Using the data that follows, return exactly the lines from the one that contains "[r2SCAN] PbPt6O8 (111)" through the one that contains "[r2SCAN] Pt2SiS2 (021)", ends included.

Data shown: Begin

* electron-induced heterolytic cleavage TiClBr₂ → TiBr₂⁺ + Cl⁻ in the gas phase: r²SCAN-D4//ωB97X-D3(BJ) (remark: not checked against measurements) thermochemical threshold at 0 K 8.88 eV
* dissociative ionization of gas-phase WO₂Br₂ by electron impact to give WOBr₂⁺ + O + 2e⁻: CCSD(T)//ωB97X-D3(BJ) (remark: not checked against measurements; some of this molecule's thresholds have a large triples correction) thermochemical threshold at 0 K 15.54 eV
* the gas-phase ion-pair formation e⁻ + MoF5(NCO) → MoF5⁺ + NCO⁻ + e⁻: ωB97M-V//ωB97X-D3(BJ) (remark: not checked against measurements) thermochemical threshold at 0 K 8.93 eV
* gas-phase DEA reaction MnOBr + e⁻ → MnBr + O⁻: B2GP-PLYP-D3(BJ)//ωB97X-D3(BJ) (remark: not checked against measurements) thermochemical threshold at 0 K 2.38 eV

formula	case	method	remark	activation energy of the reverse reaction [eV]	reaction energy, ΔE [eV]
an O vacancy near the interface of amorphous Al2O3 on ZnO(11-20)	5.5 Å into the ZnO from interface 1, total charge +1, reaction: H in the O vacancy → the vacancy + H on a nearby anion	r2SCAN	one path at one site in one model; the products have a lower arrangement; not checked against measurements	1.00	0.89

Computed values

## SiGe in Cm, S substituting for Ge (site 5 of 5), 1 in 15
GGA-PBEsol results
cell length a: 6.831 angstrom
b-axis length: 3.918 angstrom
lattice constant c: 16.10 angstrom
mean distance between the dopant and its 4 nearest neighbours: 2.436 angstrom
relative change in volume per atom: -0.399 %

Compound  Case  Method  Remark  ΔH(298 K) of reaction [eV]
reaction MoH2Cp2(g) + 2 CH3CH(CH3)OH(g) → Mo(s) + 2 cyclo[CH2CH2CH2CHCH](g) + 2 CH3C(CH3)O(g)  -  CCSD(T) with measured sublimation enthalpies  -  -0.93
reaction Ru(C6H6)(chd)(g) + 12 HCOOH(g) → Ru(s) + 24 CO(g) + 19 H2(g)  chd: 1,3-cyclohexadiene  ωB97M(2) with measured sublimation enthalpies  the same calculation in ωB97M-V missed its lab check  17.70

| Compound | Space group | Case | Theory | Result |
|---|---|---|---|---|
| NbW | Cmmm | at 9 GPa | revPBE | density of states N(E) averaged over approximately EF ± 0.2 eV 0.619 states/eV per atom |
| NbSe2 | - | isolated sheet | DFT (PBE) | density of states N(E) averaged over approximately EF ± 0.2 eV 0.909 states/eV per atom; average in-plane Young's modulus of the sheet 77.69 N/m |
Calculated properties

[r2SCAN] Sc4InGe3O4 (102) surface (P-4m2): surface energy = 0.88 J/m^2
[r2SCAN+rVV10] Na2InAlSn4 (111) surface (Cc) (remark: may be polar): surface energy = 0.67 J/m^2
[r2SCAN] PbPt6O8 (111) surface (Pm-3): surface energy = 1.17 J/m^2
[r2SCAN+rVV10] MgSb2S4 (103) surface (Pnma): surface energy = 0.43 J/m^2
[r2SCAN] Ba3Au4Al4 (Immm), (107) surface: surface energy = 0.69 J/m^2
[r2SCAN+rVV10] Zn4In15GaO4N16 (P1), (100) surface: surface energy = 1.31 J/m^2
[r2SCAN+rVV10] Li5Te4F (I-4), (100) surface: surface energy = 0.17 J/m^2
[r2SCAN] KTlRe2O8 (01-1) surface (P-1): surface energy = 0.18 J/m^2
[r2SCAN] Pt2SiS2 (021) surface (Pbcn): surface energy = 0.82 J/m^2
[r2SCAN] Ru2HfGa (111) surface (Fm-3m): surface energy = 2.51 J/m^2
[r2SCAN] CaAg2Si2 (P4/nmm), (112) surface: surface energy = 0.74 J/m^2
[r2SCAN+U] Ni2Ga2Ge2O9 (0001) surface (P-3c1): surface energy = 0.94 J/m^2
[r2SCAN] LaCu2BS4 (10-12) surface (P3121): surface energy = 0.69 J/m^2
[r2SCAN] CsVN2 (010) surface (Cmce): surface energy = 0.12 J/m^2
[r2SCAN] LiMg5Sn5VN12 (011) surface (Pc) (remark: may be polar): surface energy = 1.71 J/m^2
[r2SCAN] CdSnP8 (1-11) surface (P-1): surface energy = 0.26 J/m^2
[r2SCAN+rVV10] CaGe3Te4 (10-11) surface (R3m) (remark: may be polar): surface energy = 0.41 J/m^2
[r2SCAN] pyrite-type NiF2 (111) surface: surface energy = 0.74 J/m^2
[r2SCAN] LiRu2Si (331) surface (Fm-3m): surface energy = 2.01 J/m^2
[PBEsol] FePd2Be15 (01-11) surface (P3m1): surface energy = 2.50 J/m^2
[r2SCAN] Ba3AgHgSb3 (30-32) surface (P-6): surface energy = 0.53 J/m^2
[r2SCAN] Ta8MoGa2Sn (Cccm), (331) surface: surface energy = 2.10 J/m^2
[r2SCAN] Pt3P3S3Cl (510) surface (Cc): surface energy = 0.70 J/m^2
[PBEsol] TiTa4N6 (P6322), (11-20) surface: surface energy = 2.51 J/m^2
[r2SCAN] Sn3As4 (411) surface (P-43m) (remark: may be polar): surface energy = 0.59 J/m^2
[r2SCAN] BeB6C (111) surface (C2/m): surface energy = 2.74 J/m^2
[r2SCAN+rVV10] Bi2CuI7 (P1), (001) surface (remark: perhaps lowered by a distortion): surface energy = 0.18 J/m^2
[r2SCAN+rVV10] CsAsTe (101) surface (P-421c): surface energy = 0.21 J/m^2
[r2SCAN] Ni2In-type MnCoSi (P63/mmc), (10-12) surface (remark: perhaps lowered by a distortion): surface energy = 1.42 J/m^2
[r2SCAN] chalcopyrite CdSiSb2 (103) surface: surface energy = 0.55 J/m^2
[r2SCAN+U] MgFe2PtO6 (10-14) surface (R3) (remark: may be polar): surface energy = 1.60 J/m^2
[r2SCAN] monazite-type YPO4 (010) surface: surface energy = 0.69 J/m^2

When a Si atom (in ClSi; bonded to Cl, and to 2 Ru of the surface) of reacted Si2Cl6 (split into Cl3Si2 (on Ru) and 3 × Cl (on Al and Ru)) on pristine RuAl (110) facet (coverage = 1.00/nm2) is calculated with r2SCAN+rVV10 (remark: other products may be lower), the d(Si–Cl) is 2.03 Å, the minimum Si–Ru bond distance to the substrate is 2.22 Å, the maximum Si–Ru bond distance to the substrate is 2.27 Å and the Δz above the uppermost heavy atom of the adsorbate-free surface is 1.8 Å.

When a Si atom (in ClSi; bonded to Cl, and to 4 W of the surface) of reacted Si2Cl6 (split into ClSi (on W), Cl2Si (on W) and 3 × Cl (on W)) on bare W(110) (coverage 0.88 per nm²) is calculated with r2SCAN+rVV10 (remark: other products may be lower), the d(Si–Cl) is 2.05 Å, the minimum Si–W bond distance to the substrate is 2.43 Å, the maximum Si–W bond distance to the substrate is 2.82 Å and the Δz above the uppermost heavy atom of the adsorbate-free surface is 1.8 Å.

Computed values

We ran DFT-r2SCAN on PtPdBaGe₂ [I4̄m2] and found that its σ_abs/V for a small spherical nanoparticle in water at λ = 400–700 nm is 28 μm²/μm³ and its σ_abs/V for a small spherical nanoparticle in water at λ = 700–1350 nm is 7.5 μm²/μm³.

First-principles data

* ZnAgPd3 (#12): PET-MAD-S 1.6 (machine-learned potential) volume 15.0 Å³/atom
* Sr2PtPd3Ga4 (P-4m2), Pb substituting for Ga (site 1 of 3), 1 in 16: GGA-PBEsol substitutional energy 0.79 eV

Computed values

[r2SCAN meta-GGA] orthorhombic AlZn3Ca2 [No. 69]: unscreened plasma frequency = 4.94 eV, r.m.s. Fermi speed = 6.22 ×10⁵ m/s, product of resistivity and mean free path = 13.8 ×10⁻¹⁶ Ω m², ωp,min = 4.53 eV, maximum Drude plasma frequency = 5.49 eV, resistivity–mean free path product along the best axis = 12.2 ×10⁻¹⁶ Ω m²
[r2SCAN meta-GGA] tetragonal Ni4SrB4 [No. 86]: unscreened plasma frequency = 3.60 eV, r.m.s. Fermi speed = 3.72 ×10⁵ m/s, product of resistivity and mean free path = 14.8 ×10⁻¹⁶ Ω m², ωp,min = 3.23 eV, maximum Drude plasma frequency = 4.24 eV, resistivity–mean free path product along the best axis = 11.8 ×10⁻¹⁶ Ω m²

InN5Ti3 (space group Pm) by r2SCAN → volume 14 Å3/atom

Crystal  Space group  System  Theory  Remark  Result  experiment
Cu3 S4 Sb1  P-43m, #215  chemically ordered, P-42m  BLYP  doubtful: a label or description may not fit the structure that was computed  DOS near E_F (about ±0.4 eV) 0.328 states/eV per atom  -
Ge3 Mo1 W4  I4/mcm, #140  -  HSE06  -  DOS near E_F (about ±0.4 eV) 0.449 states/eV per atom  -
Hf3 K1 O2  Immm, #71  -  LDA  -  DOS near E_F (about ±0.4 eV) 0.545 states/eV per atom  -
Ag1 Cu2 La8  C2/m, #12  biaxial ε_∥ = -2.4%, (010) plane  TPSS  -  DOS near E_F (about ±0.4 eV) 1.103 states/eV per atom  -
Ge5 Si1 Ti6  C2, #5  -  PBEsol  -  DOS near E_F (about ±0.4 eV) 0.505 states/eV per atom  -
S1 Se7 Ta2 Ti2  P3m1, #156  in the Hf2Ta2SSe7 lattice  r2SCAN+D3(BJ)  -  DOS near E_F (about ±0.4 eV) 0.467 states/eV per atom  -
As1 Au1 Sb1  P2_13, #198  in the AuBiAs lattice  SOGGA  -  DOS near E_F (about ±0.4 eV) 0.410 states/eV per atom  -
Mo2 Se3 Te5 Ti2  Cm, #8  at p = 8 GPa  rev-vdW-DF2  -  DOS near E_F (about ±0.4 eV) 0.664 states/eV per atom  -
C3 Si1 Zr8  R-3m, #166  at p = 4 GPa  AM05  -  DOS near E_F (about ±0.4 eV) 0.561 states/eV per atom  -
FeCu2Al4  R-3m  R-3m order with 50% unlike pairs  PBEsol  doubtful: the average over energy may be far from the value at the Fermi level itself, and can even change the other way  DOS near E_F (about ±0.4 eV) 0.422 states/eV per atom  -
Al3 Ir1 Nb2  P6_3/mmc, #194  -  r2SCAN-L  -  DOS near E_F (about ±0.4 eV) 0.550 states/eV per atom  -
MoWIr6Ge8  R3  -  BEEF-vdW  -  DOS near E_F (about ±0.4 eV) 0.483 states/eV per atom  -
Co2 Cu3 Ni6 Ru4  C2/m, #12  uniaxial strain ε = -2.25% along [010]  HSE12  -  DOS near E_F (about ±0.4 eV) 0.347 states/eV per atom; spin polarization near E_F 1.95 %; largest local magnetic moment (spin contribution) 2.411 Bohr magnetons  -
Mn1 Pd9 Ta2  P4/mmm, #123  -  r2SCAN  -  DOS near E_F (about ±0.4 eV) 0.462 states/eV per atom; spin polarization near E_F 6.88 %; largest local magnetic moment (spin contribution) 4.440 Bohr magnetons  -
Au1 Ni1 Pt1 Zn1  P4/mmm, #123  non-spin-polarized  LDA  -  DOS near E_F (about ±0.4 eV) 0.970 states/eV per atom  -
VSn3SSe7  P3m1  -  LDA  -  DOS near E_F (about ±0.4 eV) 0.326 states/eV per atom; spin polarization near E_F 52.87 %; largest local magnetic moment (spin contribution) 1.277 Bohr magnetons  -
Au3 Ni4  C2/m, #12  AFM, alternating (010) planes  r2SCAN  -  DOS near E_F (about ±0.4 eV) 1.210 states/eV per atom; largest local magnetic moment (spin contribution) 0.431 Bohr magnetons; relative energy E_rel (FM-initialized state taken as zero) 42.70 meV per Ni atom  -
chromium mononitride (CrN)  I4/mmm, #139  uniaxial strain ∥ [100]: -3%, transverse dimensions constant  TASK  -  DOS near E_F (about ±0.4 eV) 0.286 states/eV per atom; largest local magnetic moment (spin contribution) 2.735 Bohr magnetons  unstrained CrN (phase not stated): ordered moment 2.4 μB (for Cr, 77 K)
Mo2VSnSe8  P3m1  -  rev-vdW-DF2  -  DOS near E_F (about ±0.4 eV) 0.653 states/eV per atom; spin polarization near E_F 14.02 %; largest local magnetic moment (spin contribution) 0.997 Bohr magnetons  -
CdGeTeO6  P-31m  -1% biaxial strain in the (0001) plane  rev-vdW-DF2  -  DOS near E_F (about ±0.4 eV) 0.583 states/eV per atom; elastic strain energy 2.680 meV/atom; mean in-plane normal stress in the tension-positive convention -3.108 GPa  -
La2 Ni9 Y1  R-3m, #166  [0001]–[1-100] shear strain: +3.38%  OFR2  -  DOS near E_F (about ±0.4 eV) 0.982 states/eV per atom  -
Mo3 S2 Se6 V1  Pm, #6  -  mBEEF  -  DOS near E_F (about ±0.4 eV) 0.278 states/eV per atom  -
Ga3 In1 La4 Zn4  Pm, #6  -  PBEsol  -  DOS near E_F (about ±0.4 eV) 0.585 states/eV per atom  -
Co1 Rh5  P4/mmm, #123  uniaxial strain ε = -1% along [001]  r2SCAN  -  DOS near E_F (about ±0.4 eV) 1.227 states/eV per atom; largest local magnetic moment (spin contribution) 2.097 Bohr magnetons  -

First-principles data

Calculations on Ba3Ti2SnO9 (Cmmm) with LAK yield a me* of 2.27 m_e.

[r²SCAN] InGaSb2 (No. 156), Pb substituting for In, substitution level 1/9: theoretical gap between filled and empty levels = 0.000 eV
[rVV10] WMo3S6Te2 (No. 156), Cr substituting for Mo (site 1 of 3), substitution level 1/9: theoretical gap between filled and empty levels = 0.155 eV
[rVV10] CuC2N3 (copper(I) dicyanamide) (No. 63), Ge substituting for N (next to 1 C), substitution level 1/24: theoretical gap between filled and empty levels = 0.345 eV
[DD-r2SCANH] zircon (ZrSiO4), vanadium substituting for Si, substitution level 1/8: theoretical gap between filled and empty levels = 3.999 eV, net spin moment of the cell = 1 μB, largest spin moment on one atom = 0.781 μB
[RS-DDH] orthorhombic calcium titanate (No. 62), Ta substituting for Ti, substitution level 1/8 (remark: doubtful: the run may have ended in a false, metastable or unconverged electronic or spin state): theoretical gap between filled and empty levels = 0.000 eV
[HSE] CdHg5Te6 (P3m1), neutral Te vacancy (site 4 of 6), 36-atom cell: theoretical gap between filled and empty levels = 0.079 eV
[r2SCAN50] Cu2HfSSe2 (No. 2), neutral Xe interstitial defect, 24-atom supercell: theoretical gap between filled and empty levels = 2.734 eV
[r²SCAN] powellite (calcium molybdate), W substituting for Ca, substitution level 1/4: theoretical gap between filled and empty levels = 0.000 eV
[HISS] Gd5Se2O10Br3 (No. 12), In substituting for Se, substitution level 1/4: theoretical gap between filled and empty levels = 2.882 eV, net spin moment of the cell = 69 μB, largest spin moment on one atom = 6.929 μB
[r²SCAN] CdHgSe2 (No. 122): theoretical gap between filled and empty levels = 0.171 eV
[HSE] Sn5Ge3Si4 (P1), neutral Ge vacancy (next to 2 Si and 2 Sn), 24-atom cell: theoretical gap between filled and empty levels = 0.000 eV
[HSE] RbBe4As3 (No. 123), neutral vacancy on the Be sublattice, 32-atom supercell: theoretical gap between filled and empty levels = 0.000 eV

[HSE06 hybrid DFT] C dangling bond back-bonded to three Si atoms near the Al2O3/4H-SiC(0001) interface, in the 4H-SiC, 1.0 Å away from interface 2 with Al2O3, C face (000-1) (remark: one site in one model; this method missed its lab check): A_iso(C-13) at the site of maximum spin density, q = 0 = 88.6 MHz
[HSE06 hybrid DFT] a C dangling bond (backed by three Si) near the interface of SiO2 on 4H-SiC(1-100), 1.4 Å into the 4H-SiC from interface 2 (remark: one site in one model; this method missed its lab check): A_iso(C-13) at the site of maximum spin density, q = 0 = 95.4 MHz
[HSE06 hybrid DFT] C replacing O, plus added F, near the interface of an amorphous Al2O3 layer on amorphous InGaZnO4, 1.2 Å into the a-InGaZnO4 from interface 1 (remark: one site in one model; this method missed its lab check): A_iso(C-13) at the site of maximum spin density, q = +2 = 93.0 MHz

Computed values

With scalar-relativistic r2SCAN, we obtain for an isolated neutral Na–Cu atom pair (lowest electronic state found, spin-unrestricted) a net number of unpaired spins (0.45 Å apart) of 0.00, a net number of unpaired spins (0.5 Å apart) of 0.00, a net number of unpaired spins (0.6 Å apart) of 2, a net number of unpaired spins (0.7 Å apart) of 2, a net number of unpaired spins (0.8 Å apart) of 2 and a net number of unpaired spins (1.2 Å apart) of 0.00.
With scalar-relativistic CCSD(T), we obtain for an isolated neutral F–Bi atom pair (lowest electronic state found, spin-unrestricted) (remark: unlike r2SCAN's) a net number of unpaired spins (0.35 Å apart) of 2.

Data shown: End

= Task answer =
[r2SCAN] PbPt6O8 (111) surface (Pm-3): surface energy = 1.17 J/m^2
[r2SCAN+rVV10] MgSb2S4 (103) surface (Pnma): surface energy = 0.43 J/m^2
[r2SCAN] Ba3Au4Al4 (Immm), (107) surface: surface energy = 0.69 J/m^2
[r2SCAN+rVV10] Zn4In15GaO4N16 (P1), (100) surface: surface energy = 1.31 J/m^2
[r2SCAN+rVV10] Li5Te4F (I-4), (100) surface: surface energy = 0.17 J/m^2
[r2SCAN] KTlRe2O8 (01-1) surface (P-1): surface energy = 0.18 J/m^2
[r2SCAN] Pt2SiS2 (021) surface (Pbcn): surface energy = 0.82 J/m^2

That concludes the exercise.